## [Task requirements]
Below this sentence is a listing; return exactly its lines from the one with "optical band gap widening: 0.822 eV" to the one with "optical band gap widening: 0.918 eV", both kept, and nothing more.

** Opening Supplied material block **

DFT results

crystalline InGaZnO4 (R3m) at a substitutional Ti doping level of 3.1×10²¹/cm³ (In-site fraction 25%), crystal with separate Ga and Zn layers, neutral dopants in a periodic supercell, undoped r2SCAN lattice parameters, without SOC
functional: LAK on r2SCAN geometries
remark: the same calculation in HSE06 missed its lab check; dopant states pin the Fermi level, so the carrier count is an estimate
Fermi level position with respect to the valence band edge (EF − Ev): 2.800 eV
optical band gap widening: 0.822 eV

germanium (space group Fd-3m) substitutionally doped with antimony to 8.1×10²⁰ atoms/cm³ (1.85 atomic percent), periodically doped with neutral impurities, r2SCAN cell parameters from before doping, excluding SOC, CB edge read at the L point
functional: LAK on r2SCAN geometries
remark: the same calculation in HSE06 missed its lab check; the sampled k-points may miss some valleys
Fermi level position with respect to the valence band edge (EF − Ev): 1.135 eV
optical band gap widening: 0.378 eV
optical effective mass of electrons m*_opt: 0.189 mₑ
bare free-carrier plasmon energy: 2.43 eV

Se-substituted InP (F-43m, 3.7% Se occupancy on the P site, 7.3×10²⁰ cm⁻³), neutral dopants in a periodic supercell, lattice constants fixed at the undoped r2SCAN+rVV10 values, without SOC
functional: LAK on r2SCAN geometries
remark: the same calculation in HSE06 missed its lab check; the Fermi level is uncertain; the sampled k-points may miss some valleys
Fermi level position with respect to the valence band edge (EF − Ev): 2.432 eV
optical band gap widening: 0.918 eV

S-substituted InAs (F-43m, 3.12% S occupancy on the As site, 5.6×10²⁰ cm⁻³), neutral dopants in a periodic supercell, lattice constants fixed at the undoped r2SCAN+rVV10 values, without SOC
functional: LAK on r2SCAN geometries
remark: the same calculation in HSE06 missed its lab check; the sampled k-points may miss some valleys
Fermi level position with respect to the valence band edge (EF − Ev): 1.754 eV
optical band gap widening: 1.273 eV
optical effective mass of electrons m*_opt: 0.258 mₑ
bare free-carrier plasmon energy: 1.72 eV

Nb-doped β-Ga2O3 (C2/m, 4.17% of Ga sites substituted, 1.6×10²¹ cm⁻³), periodically repeated neutral dopants, site with 6 O neighbors and point symmetry m, r2SCAN lattice constants of the pristine host, no SOC
functional: LAK on r2SCAN geometries
remark: the same calculation in HSE06 missed its lab check; dopant states pin the Fermi level, so the carrier count is an estimate
Fermi level position with respect to the valence band edge (EF − Ev): 4.024 eV
optical band gap widening: 0.784 eV

O-site-doped In2O3 (Ia-3) with [F]/([F] + [O]) = 2.08% (9.5×10²⁰ cm⁻³), neutral dopants arranged periodically, fixed undoped r2SCAN cell, without spin-orbit interaction
functional: TASK on r2SCAN geometries
remark: the same calculation in HSE06 missed its lab check
Fermi level position with respect to the valence band edge (EF − Ev): 3.701 eV
optical band gap widening: 1.046 eV
optical effective mass of electrons m*_opt: 0.398 mₑ
bare free-carrier plasmon energy: 1.82 eV

ZnO (P63mc) with Si on 6.25% of the Zn sites (2.6×10²¹ cm⁻³), periodic array of neutral dopants, at the undoped r2SCAN lattice, no spin-orbit coupling
functional: DFT-r2SCAN
remark: the same calculation in HSE06 missed its lab check; the Fermi level is uncertain
Fermi level position with respect to the valence band edge (EF − Ev): 3.225 eV
optical band gap widening: 2.338 eV

Si-substituted InP (F-43m, 3.12% Si occupancy on the In site, 6.1×10²⁰ cm⁻³), neutral dopants in a periodic supercell, lattice constants fixed at the undoped r2SCAN+rVV10 values, without SOC
functional: TASK on r2SCAN geometries
remark: the same calculation in HSE06 missed its lab check; the band is ill-defined at some k-points; the Fermi level is uncertain; the sampled k-points may miss some valleys
Fermi level position with respect to the valence band edge (EF − Ev): 2.481 eV
optical band gap widening: 0.743 eV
Computed values

At the transition-state theory on ωB97M(2)//PBE0-D3(BJ) level, the gas-phase reaction PH2(OEt) → PH + EtOH (remark: not checked against measurements; the products need a change of spin) shows a log10 of the high-pressure rate constant in s⁻¹ (200 °C) of -16.0, a log10 of the high-pressure rate constant in s⁻¹ (300 °C) of -10.8 and a log10 of the high-pressure rate constant in s⁻¹ (400 °C) of -7.1. At the transition-state theory on r²SCAN-D4//PBE0-D3(BJ) level, the gas-phase reaction B(nPr)Cl2 → BHCl2 + propene (remark: not checked against measurements) shows a log10 of the high-pressure rate constant in s⁻¹ (200 °C) of -4.1, a log10 of the high-pressure rate constant in s⁻¹ (300 °C) of -1.1 and a log10 of the high-pressure rate constant in s⁻¹ (400 °C) of 1.0. At the transition-state theory on PBE0-D3(BJ) level, the gas-phase reaction MoO2HI → MoO2 + HI (remark: not checked against measurements; the saddle lies below the separated products; the products need a change of spin) shows a log10 of the high-pressure rate constant in s⁻¹ (200 °C) of -16.1, a log10 of the high-pressure rate constant in s⁻¹ (300 °C) of -10.3 and a log10 of the high-pressure rate constant in s⁻¹ (400 °C) of -6.2. At the transition-state theory on CCSD(T)//PBE0-D3(BJ) level, the gas-phase reaction AlEt3 → AlHEt2 + C2H4 (remark: not checked against measurements) shows a log10 of the high-pressure rate constant in s⁻¹ (200 °C) of -1.8, a log10 of the high-pressure rate constant in s⁻¹ (300 °C) of 0.8 and a log10 of the high-pressure rate constant in s⁻¹ (400 °C) of 2.6. According to transition-state theory on ωB97M-V, the gas-phase reaction W(OtBu)5 → W(OH)(OtBu)4 + Me2C=CH2 (remark: not checked against measurements; the functionals disagree widely) has a log10 of the high-pressure rate constant in s⁻¹ (200 °C) of -5.1, a log10 of the high-pressure rate constant in s⁻¹ (300 °C) of -1.9 and a log10 of the high-pressure rate constant in s⁻¹ (400 °C) of 0.4. At the transition-state theory on r²SCAN-D4//PBE0-D3(BJ) level, the gas-phase reaction ZnH(tBu) → ZnH2 + Me2C=CH2 (remark: not checked against measurements) shows a log10 of the high-pressure rate constant in s⁻¹ (200 °C) of -5.2, a log10 of the high-pressure rate constant in s⁻¹ (300 °C) of -1.9 and a log10 of the high-pressure rate constant in s⁻¹ (400 °C) of 0.4. At the transition-state theory on ωB97M-V level, the gas-phase reaction SiH3(SiMe3) → SiH2 + SiHMe3 (remark: not checked against measurements; the saddle lies below the separated products) shows a log10 of the high-pressure rate constant in s⁻¹ (200 °C) of -5.9, a log10 of the high-pressure rate constant in s⁻¹ (300 °C) of -1.8 and a log10 of the high-pressure rate constant in s⁻¹ (400 °C) of 1.0. At the transition-state theory on r²SCAN-D4//ωB97M-V level, the gas-phase reaction BiH2(vinyl) → BiH3 + C2H2 (remark: not checked against measurements; a lower saddle may have been missed) shows a log10 of the high-pressure rate constant in s⁻¹ (200 °C) of -15.3, a log10 of the high-pressure rate constant in s⁻¹ (300 °C) of -10.1 and a log10 of the high-pressure rate constant in s⁻¹ (400 °C) of -6.5. According to transition-state theory on ωB97M-V//PBE0-D3(BJ), the gas-phase reaction TaCl4(OMe) → TaHCl4 + HCHO (remark: not checked against measurements; the saddle lies below the separated products) has a log10 of the high-pressure rate constant in s⁻¹ (200 °C) of -10.7, a log10 of the high-pressure rate constant in s⁻¹ (300 °C) of -6.4 and a log10 of the high-pressure rate constant in s⁻¹ (400 °C) of -3.4. At the transition-state theory on CCSD(T)//PBE0-D3(BJ) level, the gas-phase reaction Ti(NMe2)4 → TiH(NMe2)3 + MeN=CH2 (remark: not checked against measurements) shows a log10 of the high-pressure rate constant in s⁻¹ (200 °C) of -8.9, a log10 of the high-pressure rate constant in s⁻¹ (300 °C) of -5.0 and a log10 of the high-pressure rate constant in s⁻¹ (400 °C) of -2.3. According to transition-state theory on r²SCAN-D4//PBE0-D3(BJ), the gas-phase reaction Zr(nBu)(NMe2)3 → ZrH(NMe2)3 + C4H8 (C4H8: 1-butene) (remark: not checked against measurements) has a log10 of the high-pressure rate constant in s⁻¹ (200 °C) of -0.8, a log10 of the high-pressure rate constant in s⁻¹ (300 °C) of 1.6 and a log10 of the high-pressure rate constant in s⁻¹ (400 °C) of 3.3. At the transition-state theory on PBE0-D3(BJ) level, the gas-phase reaction SnMe3(NHEt) → SnMe3(NH2) + C2H4 (remark: not checked against measurements) shows a log10 of the high-pressure rate constant in s⁻¹ (200 °C) of -14.3, a log10 of the high-pressure rate constant in s⁻¹ (300 °C) of -9.5 and a log10 of the high-pressure rate constant in s⁻¹ (400 °C) of -6.1. According to transition-state theory on ωB97M(2)//PBE0-D3(BJ), the gas-phase reaction Al(tBu)Cl2 → AlHCl2 + Me2C=CH2 (remark: not checked against measurements) has a log10 of the high-pressure rate constant in s⁻¹ (200 °C) of -5.5, a log10 of the high-pressure rate constant in s⁻¹ (300 °C) of -2.4 and a log10 of the high-pressure rate constant in s⁻¹ (400 °C) of -0.2. According to transition-state theory on r²SCAN-D4//ωB97M-V, the gas-phase reaction B(nPr)3 → BH(nPr)2 + propene (remark: not checked against measurements; the saddle lies below the separated products) has a log10 of the high-pressure rate constant in s⁻¹ (200 °C) of 0.1, a log10 of the high-pressure rate constant in s⁻¹ (300 °C) of 2.3 and a log10 of the high-pressure rate constant in s⁻¹ (400 °C) of 3.9. At the transition-state theory on PBE0-D3(BJ) level, the gas-phase reaction AlMe2(NEt2) → AlHMe2 + EtN=CHMe (remark: not checked against measurements; the saddle lies below the separated products) shows a log10 of the high-pressure rate constant in s⁻¹ (200 °C) of -2.2, a log10 of the high-pressure rate constant in s⁻¹ (300 °C) of 0.5 and a log10 of the high-pressure rate constant in s⁻¹ (400 °C) of 2.5. At the transition-state theory on ωB97M-V//PBE0-D3(BJ) level, the gas-phase reaction GeH3(NMe2) → GeH4 + MeN=CH2 (remark: not checked against measurements) shows a log10 of the high-pressure rate constant in s⁻¹ (200 °C) of -22.8, a log10 of the high-pressure rate constant in s⁻¹ (300 °C) of -16.5 and a log10 of the high-pressure rate constant in s⁻¹ (400 °C) of -12.1. At the transition-state theory on PBE0-D3(BJ) level, the gas-phase reaction Se(nPr)2 → SeH(nPr) + propene (remark: not checked against measurements) shows a log10 of the high-pressure rate constant in s⁻¹ (200 °C) of -15.9, a log10 of the high-pressure rate constant in s⁻¹ (300 °C) of -10.6 and a log10 of the high-pressure rate constant in s⁻¹ (400 °C) of -6.9. At the transition-state theory on r²SCAN-D4//PBE0-D3(BJ) level, the gas-phase reaction Zr(vinyl)(OMe)3 → ZrH(OMe)3 + C2H2 (remark: not checked against measurements; the saddle lies below the separated products) shows a log10 of the high-pressure rate constant in s⁻¹ (200 °C) of -8.0, a log10 of the high-pressure rate constant in s⁻¹ (300 °C) of -4.2 and a log10 of the high-pressure rate constant in s⁻¹ (400 °C) of -1.6. At the transition-state theory on ωB97M-V//PBE0-D3(BJ) level, the gas-phase reaction SiF3(OMe) → SiHF3 + HCHO (remark: not checked against measurements) shows a log10 of the high-pressure rate constant in s⁻¹ (200 °C) of -24.5, a log10 of the high-pressure rate constant in s⁻¹ (300 °C) of -18.0 and a log10 of the high-pressure rate constant in s⁻¹ (400 °C) of -13.3. According to transition-state theory on r²SCAN-D4//PBE0-D3(BJ), the gas-phase reaction SiH3(CF3) → SiH2 + CHF3 (remark: not checked against measurements) has a log10 of the high-pressure rate constant in s⁻¹ (200 °C) of -17.4, a log10 of the high-pressure rate constant in s⁻¹ (300 °C) of -12.0 and a log10 of the high-pressure rate constant in s⁻¹ (400 °C) of -8.2. According to transition-state theory on r²SCAN-D4//PBE0-D3(BJ), the gas-phase reaction Sn(iPr)4 → SnH(iPr)3 + propene (remark: not checked against measurements) has a log10 of the high-pressure rate constant in s⁻¹ (200 °C) of -18.5, a log10 of the high-pressure rate constant in s⁻¹ (300 °C) of -12.9 and a log10 of the high-pressure rate constant in s⁻¹ (400 °C) of -8.9. According to transition-state theory on ωB97M(2)//PBE0-D3(BJ), the gas-phase reaction TeH(hmds) → Te + SiMe3(NHSiMe3) (hmds: bis(trimethylsilyl)amido) (remark: not checked against measurements; the products need a change of spin) has a log10 of the high-pressure rate constant in s⁻¹ (200 °C) of -2.6, a log10 of the high-pressure rate constant in s⁻¹ (300 °C) of 0.2 and a log10 of the high-pressure rate constant in s⁻¹ (400 °C) of 2.1. According to transition-state theory on PBE0-D3(BJ), the gas-phase reaction CoHCl → Co + HCl (remark: not checked against measurements) has a log10 of the high-pressure rate constant in s⁻¹ (200 °C) of -8.8, a log10 of the high-pressure rate constant in s⁻¹ (300 °C) of -4.9 and a log10 of the high-pressure rate constant in s⁻¹ (400 °C) of -2.2. According to transition-state theory on ωB97M-V//PBE0-D3(BJ), the gas-phase reaction SnCl3(O2CH) → SnHCl3 + CO2 (remark: not checked against measurements) has a log10 of the high-pressure rate constant in s⁻¹ (200 °C) of -6.7, a log10 of the high-pressure rate constant in s⁻¹ (300 °C) of -3.2 and a log10 of the high-pressure rate constant in s⁻¹ (400 °C) of -0.7. At the transition-state theory on CCSD(T)//PBE0-D3(BJ) level, the gas-phase reaction Zr(NHMe)(OMe)3 → ZrH(OMe)3 + HN=CH2 (remark: not checked against measurements; the saddle lies below the separated products) shows a log10 of the high-pressure rate constant in s⁻¹ (200 °C) of -6.8, a log10 of the high-pressure rate constant in s⁻¹ (300 °C) of -3.4 and a log10 of the high-pressure rate constant in s⁻¹ (400 °C) of -0.9. At the transition-state theory on CCSD(T)//PBE0-D3(BJ) level, the gas-phase reaction SiH3(NMe2) → SiH2 + HNMe2 (remark: not checked against measurements) shows a log10 of the high-pressure rate constant in s⁻¹ (200 °C) of -17.4, a log10 of the high-pressure rate constant in s⁻¹ (300 °C) of -12.0 and a log10 of the high-pressure rate constant in s⁻¹ (400 °C) of -8.2. According to transition-state theory on PBE0-D3(BJ), the gas-phase reaction S(NEtMe)2 → S(NHMe)(NEtMe) + C2H4 (remark: not checked against measurements) has a log10 of the high-pressure rate constant in s⁻¹ (200 °C) of -17.7, a log10 of the high-pressure rate constant in s⁻¹ (300 °C) of -12.3 and a log10 of the high-pressure rate constant in s⁻¹ (400 °C) of -8.5. According to transition-state theory on PBE0-D3(BJ), the gas-phase reaction Y(NEt2)3 → YH(NEt2)2 + EtN=CHMe (remark: not checked against measurements; the saddle lies below the separated products) has a log10 of the high-pressure rate constant in s⁻¹ (200 °C) of -0.1, a log10 of the high-pressure rate constant in s⁻¹ (300 °C) of 3.7 and a log10 of the high-pressure rate constant in s⁻¹ (400 °C) of 5.9. At the transition-state theory on ωB97M(2)//PBE0-D3(BJ) level, the gas-phase reaction Zn(OtBu)2 → Zn(OH)(OtBu) + Me2C=CH2 (remark: not checked against measurements) shows a log10 of the high-pressure rate constant in s⁻¹ (200 °C) of -13.6, a log10 of the high-pressure rate constant in s⁻¹ (300 °C) of -8.7 and a log10 of the high-pressure rate constant in s⁻¹ (400 °C) of -5.2. According to transition-state theory on ωB97M-V//PBE0-D3(BJ), the gas-phase reaction GeH3(NEtMe) → GeH4 + MeN=CHMe (remark: not checked against measurements) has a log10 of the high-pressure rate constant in s⁻¹ (200 °C) of -20.8, a log10 of the high-pressure rate constant in s⁻¹ (300 °C) of -14.7 and a log10 of the high-pressure rate constant in s⁻¹ (400 °C) of -10.5. At the transition-state theory on CCSD(T)//PBE0-D3(BJ) level, the gas-phase reaction BH2(OtBu) → BH + tBuOH (remark: not checked against measurements; the saddle lies below the separated products) shows a log10 of the high-pressure rate constant in s⁻¹ (200 °C) of -35.5, a log10 of the high-pressure rate constant in s⁻¹ (300 °C) of -26.8 and a log10 of the high-pressure rate constant in s⁻¹ (400 °C) of -20.7. According to transition-state theory on CCSD(T)//ωB97M-V, the gas-phase reaction Ta(O)Et3 → Ta(O)HEt2 + C2H4 (remark: not checked against measurements; the saddle lies below the separated products) has a log10 of the high-pressure rate constant in s⁻¹ (200 °C) of -2.0, a log10 of the high-pressure rate constant in s⁻¹ (300 °C) of 0.4 and a log10 of the high-pressure rate constant in s⁻¹ (400 °C) of 2.1.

First-principles data

Calculations on substitutional Mg on the Hf site (Mg(Hf)) in ordered Hf0.5Zr0.5O2 (space group Pc, monoclinic) (polar orthorhombic phase, Hf and Zr in alternate (001) planes, charge -1, spin 1/2, about C1 symmetry, nucleus: O with 1 Hf at 1.99 Å, 1 Zr at 2.08 Å and 1 Mg at 2.16 Å, 2.67 Å from the atom with the most spin) with r²SCAN on HSE06 geometries (remark: in a test radical the isotropic part was over 25% off the all-electron value) yield an isotropic ¹⁷O hyperfine coupling a of -10.1 MHz and an axial ¹⁷O hyperfine coupling b (A∥ = a + 2b) of -9.93 MHz.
formula, symmetry, case, method, remark, result
NbPdCu4, F-43m, -, r2SCAN, -, mean density of states in a window of roughly ±0.4 eV centred on E_F 0.512 states/eV per atom
Ti3NiS6, P-31c, "Co substituting for Ni, 1 in 4", HSE06, -, mean density of states in a window of roughly ±0.4 eV centred on E_F 0.316 states/eV per atom
MgZr4Zn, P4/mmm, "Sc on the Zr site (next to 4 Mg and 8 Zr), sublattice concentration 1/16", PBEsol, -, mean density of states in a window of roughly ±0.4 eV centred on E_F 0.937 states/eV per atom
V5Co, Cmmm, "neutral interstitial C atom, supercell of 36 atoms", r2SCAN+rVV10, -, mean density of states in a window of roughly ±0.4 eV centred on E_F 0.979 states/eV per atom
LaFePtB2, F222, -, BEEF-vdW, "doubtful: the average over energy may be far from the value at the Fermi level itself, and can even change the other way", mean density of states in a window of roughly ±0.4 eV centred on E_F 0.495 states/eV per atom
WIrO6, Fm-3m, "Nb on the W site, sublattice concentration 1/4", r2SCAN+rVV10, -, mean density of states in a window of roughly ±0.4 eV centred on E_F 0.492 states/eV per atom
Au3Cu3Ga, P63/m, -, PBEsol, -, mean density of states in a window of roughly ±0.4 eV centred on E_F 0.288 states/eV per atom
Mg2Hf2Pt3, Cm, -, PBEsol, doubtful: it relaxed to a cell whose proportions differ from the given one's by over 8%, mean density of states in a window of roughly ±0.4 eV centred on E_F 0.389 states/eV per atom
Sc5Pd4Si6, C2/m, -, r2SCAN+D3(BJ), -, mean density of states in a window of roughly ±0.4 eV centred on E_F 0.290 states/eV per atom
NbW3S2Se6, Imm2, "neutral S vacancy, 24-atom cell", rVV10, -, mean density of states in a window of roughly ±0.4 eV centred on E_F 0.320 states/eV per atom
Zr3TiTe8, C2/m, -, r2SCAN+D3(BJ), -, mean density of states in a window of roughly ±0.4 eV centred on E_F 0.312 states/eV per atom
Ti3ZnCN, P-3m1, "Si substituting for C, 1 in 8", r2SCAN, -, mean density of states in a window of roughly ±0.4 eV centred on E_F 0.435 states/eV per atom
Hf2PdAg3, P4mm, "Au on the Pd site, sublattice concentration 1/4", GAM, -, mean density of states in a window of roughly ±0.4 eV centred on E_F 0.469 states/eV per atom
CrIr2Rh, I4/mmm, "neutral antisite Rh on the Cr sublattice, supercell of 32 atoms", PBEsol, -, mean density of states in a window of roughly ±0.4 eV centred on E_F 1.030 states/eV per atom; spin polarisation in the vicinity of the Fermi level 9.92 %; total spin magnetic moment of the cell 5.649 μB; largest on-site spin moment 1.271 μB
Ca3Ga3Si, P-1, "neutral missing Ca atom (8-fold site), supercell of 28 atoms", HLE17, -, mean density of states in a window of roughly ±0.4 eV centred on E_F 0.510 states/eV per atom
TiMoTe4, P-3m1, "I substituting for Te (site 1 of 4), 1 in 24", HSE06, -, mean density of states in a window of roughly ±0.4 eV centred on E_F 0.202 states/eV per atom
Ag2AlTe3, Cc, "neutral missing Te atom (site 3 of 3), supercell of 36 atoms", mBEEF, -, mean density of states in a window of roughly ±0.4 eV centred on E_F 0.410 states/eV per atom
MgIrZn2O6, R3, -, OFR2, -, mean density of states in a window of roughly ±0.4 eV centred on E_F 0.545 states/eV per atom
Sb6S2Se2Te5, C2/m, "As on the Se site, 16.7% As substitution", rVV10, -, mean density of states in a window of roughly ±0.4 eV centred on E_F 0.312 states/eV per atom
BaMg2AgZn, I4mm, "Au on the Ag site, sublattice concentration 1/9", r2SCAN+SOC, -, mean density of states in a window of roughly ±0.4 eV centred on E_F 0.628 states/eV per atom
SrMg6Zn4, P-6m2, -, rev-vdW-DF2, -, mean density of states in a window of roughly ±0.4 eV centred on E_F 0.384 states/eV per atom
Ba2Sr2Ca3, R-3m, "La on the Ca site (next to 3 Ba, 1 Ca and 4 Sr), sublattice concentration 1/12", HSE06, -, mean density of states in a window of roughly ±0.4 eV centred on E_F 1.206 states/eV per atom
Y3Zn2Ga4, C2/m, "Zr on the Y site (site 2 of 2), sublattice concentration 1/9", HSE06, -, mean density of states in a window of roughly ±0.4 eV centred on E_F 0.375 states/eV per atom
Mn5FeGeGa, Amm2, -, HSEsol, -, mean density of states in a window of roughly ±0.4 eV centred on E_F 0.355 states/eV per atom; spin polarisation in the vicinity of the Fermi level -14.19 %; largest on-site spin moment 3.487 μB
LiUN2, I41/amd, "Y substituting for U, 12.5% Y", PBEsol+SOC, doubtful, mean density of states in a window of roughly ±0.4 eV centred on E_F 0.720 states/eV per atom; total spin magnetic moment of the cell 1.922 μB; largest on-site spin moment 0.449 μB; largest magnitude of the atomic orbital moment μ_L 0.641 μB
MgGa2, I4/mmm, "In on the Mg site, sublattice concentration 1/9", r2SCAN+D4, -, mean density of states in a window of roughly ±0.4 eV centred on E_F 0.368 states/eV per atom
Ca3Cu7MgZn, R-3m, -, PBEsol, -, mean density of states in a window of roughly ±0.4 eV centred on E_F 0.488 states/eV per atom
TaTiRh2Cu8, P-4m2, -, PBEsol, -, mean density of states in a window of roughly ±0.4 eV centred on E_F 0.530 states/eV per atom; ΔE_mix vs. F-43m TaRhCu4 and F-43m TiRhCu4 -2.881 meV/atom
Pd4Al7Co, Immm, small pair separation, PBEsol, -, mean density of states in a window of roughly ±0.4 eV centred on E_F 0.544 states/eV per atom; spin polarisation in the vicinity of the Fermi level -26.37 %; total spin magnetic moment of the cell 2.505 μB; largest on-site spin moment 1.444 μB
LaScAgGa, F-43m, "neutral antisite Sc on the La sublattice, supercell of 32 atoms", HSE06, -, mean density of states in a window of roughly ±0.4 eV centred on E_F 0.575 states/eV per atom
Hf5Si3, P63/mcm, "Be on the Si site, sublattice concentration 1/12", r2SCAN, -, mean density of states in a window of roughly ±0.4 eV centred on E_F 0.445 states/eV per atom
Ti3GaC, Cmmm, "neutral Ga interstitial, 30-atom cell", HISS, "doubtful: the average over energy may be far from the value at the Fermi level itself, and can even change the other way", mean density of states in a window of roughly ±0.4 eV centred on E_F 0.399 states/eV per atom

** Closing Supplied material block **

## [Answer for this exercise]
optical band gap widening: 0.822 eV

germanium (space group Fd-3m) substitutionally doped with antimony to 8.1×10²⁰ atoms/cm³ (1.85 atomic percent), periodically doped with neutral impurities, r2SCAN cell parameters from before doping, excluding SOC, CB edge read at the L point
functional: LAK on r2SCAN geometries
remark: the same calculation in HSE06 missed its lab check; the sampled k-points may miss some valleys
Fermi level position with respect to the valence band edge (EF − Ev): 1.135 eV
optical band gap widening: 0.378 eV
optical effective mass of electrons m*_opt: 0.189 mₑ
bare free-carrier plasmon energy: 2.43 eV

Se-substituted InP (F-43m, 3.7% Se occupancy on the P site, 7.3×10²⁰ cm⁻³), neutral dopants in a periodic supercell, lattice constants fixed at the undoped r2SCAN+rVV10 values, without SOC
functional: LAK on r2SCAN geometries
remark: the same calculation in HSE06 missed its lab check; the Fermi level is uncertain; the sampled k-points may miss some valleys
Fermi level position with respect to the valence band edge (EF − Ev): 2.432 eV
optical band gap widening: 0.918 eV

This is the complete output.